PROBLEM DESCRIPTION
Please write out, exactly as given, the line that contains "Sr2Fe3(SeO3)6 in No." and all lines that follow it through the end of the listing, and nothing else.

INFORMATION SHOWN
● ● ● ●
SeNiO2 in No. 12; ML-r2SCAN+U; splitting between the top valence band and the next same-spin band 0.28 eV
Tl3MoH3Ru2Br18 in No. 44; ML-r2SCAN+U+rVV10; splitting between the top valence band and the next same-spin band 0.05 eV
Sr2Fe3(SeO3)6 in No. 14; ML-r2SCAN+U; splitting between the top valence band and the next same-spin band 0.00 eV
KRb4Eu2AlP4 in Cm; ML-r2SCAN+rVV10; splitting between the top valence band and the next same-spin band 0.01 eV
● ● ● ●
THE COMPLETED TASK
Sr2Fe3(SeO3)6 in No. 14; ML-r2SCAN+U; splitting between the top valence band and the next same-spin band 0.00 eV
KRb4Eu2AlP4 in Cm; ML-r2SCAN+rVV10; splitting between the top valence band and the next same-spin band 0.01 eV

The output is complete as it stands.